▸ **TASK DESCRIPTION**
Could you reproduce, word for word, everything below from the line containing "We ran DFT-r2SCAN on niobium" down to the line containing "We ran DFT-r2SCAN on Cr3PoTe3", with both of those lines included and no others?

▸ **EXERCISE INPUTS**
Calculated properties

When magnesium scandium vanadium nitride (MgSc6VN8) in Fm-3m is calculated with DFT-r2SCAN, the magnetic moment is 0.06 μB/atom.

When FeRhO2(SO4) in P-1 is calculated with r2SCAN+U+rVV10, the magnetic moment is 0.00 μB/atom.

We ran DFT-r2SCAN on niobium vanadium oxide (Nb2VO3) in P4/mmm and found that its magnetic moment is 0.00 μB/atom.

When intermetallic Hf3Mn4Ni9 in P-3m1 is calculated with DFT-r2SCAN (remark: the magnetic order is undecided), the magnetic moment is 0.43 μB/atom.

We ran DFT-r2SCAN on Cr3PoTe3 in Cm and found that its magnetic moment is 1.43 μB/atom.

We ran DFT-r2SCAN on Tl6Ba6Hf4IrTa7O36 in P-3m1 and found that its magnetic moment is 0.00 μB/atom.

We ran r2SCAN+rVV10 on MgNiFeSnSe4 in Pm and found that its magnetic moment is 0.00 μB/atom.

When strontium indium aluminum oxide (SrInAlO4) in C2/c is calculated with DFT-r2SCAN, the magnetic moment is 0.00 μB/atom.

Compound  System  Functional  Remark  Result
bulk GaAs (F-43m) in which C substitutes for 6.25% of the As (N_C = 1.4×10²¹ cm⁻³)  periodic dopants in charge state q = 0, undoped lattice parameters from r2SCAN, w/o SOC  HSE06 on r²SCAN geometries  this method missed its lab check  ΔE$_{BM}$ (pristine host, rigid-band model, equal hole density) 0.652 eV; rigid-band optical mass of the undoped host at the same hole density 0.428 m₀; bare plasma frequency ω$_p$ of the pristine host under rigid-band p-type doping to the same carrier density 2.10 eV
P6₃mc phase of ZnO with 1.39% of its zinc atoms replaced by silicon (5.9×10²⁰ cm⁻³)  periodic dopants in charge state q = 0, undoped lattice parameters from r2SCAN, w/o SOC  r²SCAN  the same calculation in HSE06 missed its lab check  ΔE$_{BM}$ (pristine host, rigid-band model, equal electron density) 1.353 eV; optical effective mass m*$_{opt}$ from rigidly filling the undoped host's conduction band with as many electrons 0.470 m₀; ħω_p (unscreened, undoped host in the RBA, equal electron density) 1.86 eV
ZnO (P63mc) with Hf on 6.25% of the Zn sites (2.6×10²¹ cm⁻³)  periodic array of neutral dopants, at the undoped r2SCAN lattice, no spin-orbit coupling  TASK on r²SCAN geometries  the same calculation in HSE06 missed its lab check  ΔE$_{BM}$ (pristine host, rigid-band model, equal electron density) 2.733 eV; optical effective mass m*$_{opt}$ from rigidly filling the undoped host's conduction band with as many electrons 0.668 m₀; ħω_p (unscreened, undoped host in the RBA, equal electron density) 3.31 eV
InP (F-43m) at a substitutional Cd doping level of 3.1×10²⁰ cm⁻³ (In-site dopant fraction x = 1.56%)  periodic impurity array (q = 0), undoped r2SCAN+rVV10 latt. params., w/o SOC  r²SCAN  the same calculation in HSE06 missed its lab check  ΔE$_{BM}$ (pristine host, rigid-band model, equal hole density) 0.214 eV; rigid-band optical mass of the undoped host at the same hole density 0.496 m₀; bare plasma frequency ω$_p$ of the pristine host under rigid-band p-type doping to the same carrier density 0.923 eV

Simulation summary

ωB97M-V//r2SCAN+rVV10 predicts that the etch reaction BaF2(s) + CH4(g) → BaF(CH3)(g) + HF(g) of bulk solid BaF2 [Fm-3m] (remark: only r2SCAN+rVV10 has a lab check's verdict) has an overall reaction energy per atom removed of 7.01 eV.

r2SCAN gives an O atom (bonded to 1 Ga and 2 Zn; 3.13 Å from the defect) at an O vacancy (charge 0; the missing O was bonded to 1 In, 1 Ga and 1 Zn; nearest metals In at 1.4 Å, Ga at 1.4 Å, Zn at 2.6 Å, Zn at 3.4 Å and Zn at 3.5 Å) in low-density non-crystalline InGaZnO4 (mass density 5.24 g/cm³) (remark: not checked against measurements; a learned potential made the glass; with the core hole its sign may differ) an initial-state O 1s binding-energy shift (relative to its element's mean in the defect-free film) of -0.08 eV and an initial-state O 1s binding-energy shift (relative to the same atom without the defect) of 0.30 eV.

DFT results

[PET-OMat-S (machine-learned potential)] Ta3Tl in P4/mmm, tetragonal, under an applied pressure of 1.5 GPa (remark: without LO-TO splitting): highest-frequency Γ mode without LO–TO splitting = 182 cm⁻¹
[PET-MAD-S 1.6 (machine-learned potential)] Hf4PdGa in I422, tetragonal (remark: without LO-TO splitting): highest-frequency Γ mode without LO–TO splitting = 241 cm⁻¹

[hybrid DFT (HSE06)] YCo2ScO6 (#157): calculated least direct gap = 1.92 eV
[hybrid DFT (HSE06)] cristobalite-type boron arsenate: calculated least direct gap = 7.30 eV
[hybrid DFT (HSE06)] MnAlZrO5 (#36): calculated least direct gap = 3.57 eV, density = 4.48 g/cm³
[hybrid DFT (HSE06)] ZnGa2SnN4 (Pna21): calculated least direct gap = 2.06 eV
First-principles data

r2SCAN run on tetragonal Al2Ga2Ni11Fe (P4/mmm, #123) finished: shear modulus = 92 GPa, Young's modulus = 240 GPa
r2SCAN run on RuPt4 (P4/nmm) finished: shear modulus = 83 GPa, Young's modulus = 228 GPa
PBEsol run on trigonal Al23O7 (P3m1, #156) finished: shear modulus = 54 GPa, Young's modulus = 139 GPa
r2SCAN run on LiHgAl3Si3O12 (P-1) finished: shear modulus = 62 GPa, Young's modulus = 157 GPa
r2SCAN run on monoclinic Cu4LaCa (C2/m, #12) finished: shear modulus = 18 GPa, Young's modulus = 50 GPa
r2SCAN run on orthorhombic CoLiP (Pnma, #62) finished: shear modulus = 70 GPa, Young's modulus = 177 GPa
r2SCAN run on Mg2Sn3O8 (R-3m) finished: shear modulus = 68 GPa, Young's modulus = 174 GPa
r²SCAN+U run on NiFe2O4 (P4122) finished: shear modulus = 75 GPa, Young's modulus = 201 GPa [observed: NiFe2O4 (Fd-3m): Young's modulus 180 GPa; NiFe2O4 (trevorite, Fd-3m): shear modulus 71.3 GPa (ultrasonic)]
r2SCAN run on Na4PbMgIn2Se2S6 (P2/m) finished: shear modulus = 29 GPa, Young's modulus = 73 GPa
r2SCAN run on hexagonal AlTi3B4 (P6_3/mmc, #194) finished: shear modulus = 177 GPa, Young's modulus = 406 GPa
PBEsol run on tetragonal Be2Ni3 (P4/mmm, #123) finished: shear modulus = 112 GPa, Young's modulus = 285 GPa
r²SCAN+rVV10 run on ZrOSe (P4/nmm) finished: shear modulus = 84 GPa, Young's modulus = 213 GPa
r²SCAN+rVV10 run on trigonal GeSb4Te4 (P-3m1, #164) finished: shear modulus = 25 GPa, Young's modulus = 61 GPa
r2SCAN run on monoclinic Cu5LiNa4O6F2 (P2_1/m, #11) finished: shear modulus = 24 GPa, Young's modulus = 60 GPa
r2SCAN run on cubic ThP2O7 (Pa-3, #205) finished: shear modulus = 30 GPa, Young's modulus = 83 GPa
r2SCAN run on Cu9Mg2GaSn4Te16 (P-4) finished: shear modulus = 21 GPa, Young's modulus = 54 GPa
We ran r2SCAN+rVV10 on monoclinic aluminium niobate (under uniaxial strain of -1.6% in the [010] direction) and found that its hole mass (harmonic mean over directions) is 2.899 m_e. When Hf$_{2}$FeIn (P4/mmm) is calculated with DFT-PBEsol, the volume is 18.0 Å³/atom. When Ru$_{6}$AlSi (P4/mmm) is calculated with LAK, the density of states within about 0.2 eV of the Fermi level is 1.532 states/eV per atom. When HfZr$_{3}$Ti$_{3}$Tl (P3m1) is calculated with DFT (LDA), the density of states within about 0.4 eV of the Fermi level is 1.246 states/eV per atom. When Nb2VAu2 (I4/mmm) is calculated with PET-MAD-S 1.6 (machine-learned potential), the shear modulus (Hill average) is 42.32 GPa, the Young's modulus (Hill average) is 116.4 GPa, the elastic constant C11 is 200.4 GPa, the elastic constant C12 is 136.5 GPa, the elastic constant C13 is 132.1 GPa and the elastic constant C33 is 202.2 GPa. When Hg3RbNa2BiAs (P3m1) is calculated with PET-MAD-S 1.6 (machine-learned potential), the formation energy is -0.24 eV/atom. When Li$_{2}$HgSiSe$_{4}$ (Aem2) is calculated with SCAN+rVV10 (remark: doubtful: it includes the strain energy of another functional's geometry), the formation energy is -0.80 eV/atom. We ran OFR2 on AgCO3 (R-3c) (+2% biaxial strain in the (0001) plane) and found that its density of states within about 0.2 eV of the Fermi level is 0.484 states/eV per atom, its energy relative to the unstrained cell is 3.158 meV/atom and its mean in-plane stress, positive in tension is 2.428 GPa. When LiSc4Co2 (R-3m) is calculated with PBEsol+DMFT, the largest lasting moment of a d shell in the paramagnet is 0.024 μB, the largest instantaneous moment of a d shell is 1.381 μB and the mass enhancement of the quasiparticles is 1.043. We ran hybrid DFT (HSE06) on SnGe$_{5}$Se$_{5}$Te (P2/m) (at 1 GPa) and found that its calculated band gap is 0.00 eV. We ran DFT (r2SCAN) on ZnPb$_{4}$Se$_{5}$ (R$\bar{3}$m) and found that its mean electron effective mass is 0.21 m_e. When LuHBrI (P$\bar{3}$m1) is calculated with rev-vdW-DF2 (remark: without LO-TO splitting), the highest zone-center phonon frequency is 1040 cm-1.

Simulation summary

Q: What does r2SCAN+rVV10 give for tBuCOOH adsorbed on bare Mo(110) (0.89 intact molecules per nm²)?
A: The net Bader charge of the adsorbate is -1.03 e and the work function change upon adsorption is -0.81 eV.

Task: estimate the r2SCAN+rVV10 result for WCl6 adsorbed on bare Ru(0001) (coverage 0.99 per nm², intact) (remark: at best metastable, as a reacted form is lower in r2SCAN+rVV10).
Answer: net Bader charge of the adsorbate -1.12 e, work function change upon adsorption 0.44 eV and size of the Hirshfeld-partitioned spin moment on the adsorbed species 1.13 μB

Q: What does r2SCAN+rVV10 give for SiMe3(OEt) adsorbed on α-cristobalite SiO2(101) with 2.4 OSiMe3 and 2.4 OH per nm² (coverage 0.61 per nm², intact) (remark: distant slab atoms move, so it may depend on the cell's size; one of several forms of this termination)?
A: The net Bader charge of the adsorbate is 0.02 e and the vacuum level shift ΔE_vac due to adsorption is -0.28 eV.

Q: What does rev-vdW-DF2 give for O2 on Cl/Rh(111) at an Cl precoverage of 6.0 atoms/nm² (surface cell area 1.01 nm²)?
A: The net Bader charge of the adsorbate is -0.60 e, the adsorption-induced work function change is 0.33 eV and the highest harmonic vibrational frequency of the adsorbate is 820 cm⁻¹.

▸ **EXERCISE ANSWER**
We ran DFT-r2SCAN on niobium vanadium oxide (Nb2VO3) in P4/mmm and found that its magnetic moment is 0.00 μB/atom.

When intermetallic Hf3Mn4Ni9 in P-3m1 is calculated with DFT-r2SCAN (remark: the magnetic order is undecided), the magnetic moment is 0.43 μB/atom.

We ran DFT-r2SCAN on Cr3PoTe3 in Cm and found that its magnetic moment is 1.43 μB/atom.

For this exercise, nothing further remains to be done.